#### PROBLEM TO WORK ON
Print the line that has "Answer: calculated band gap 7.40 eV" in it, then every remaining line of the data, exactly and without anything extra.

-- COLLECTED DATA follows --

Task: estimate the DFT-r2SCAN result for AlF₆KMg [Imma].
Answer: calculated band gap 7.40 eV

Task: estimate the DFT-r2SCAN result for CsNb₃O₁₀Pb₂ [Pmc2₁].
Answer: smallest splitting between the lowest and next conduction bands near the conduction band minimum 0.00 eV, closest approach in energy of the top valence band to the next lower band around the VBM 0.00 eV, absolute CBM offset between spin channels 0.00 eV and splitting between the spin-up and spin-down valence band maxima 0.00 eV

-- COLLECTED DATA concluded --

#### TASK RESPONSE
Answer: calculated band gap 7.40 eV

Task: estimate the DFT-r2SCAN result for CsNb₃O₁₀Pb₂ [Pmc2₁].
Answer: smallest splitting between the lowest and next conduction bands near the conduction band minimum 0.00 eV, closest approach in energy of the top valence band to the next lower band around the VBM 0.00 eV, absolute CBM offset between spin channels 0.00 eV and splitting between the spin-up and spin-down valence band maxima 0.00 eV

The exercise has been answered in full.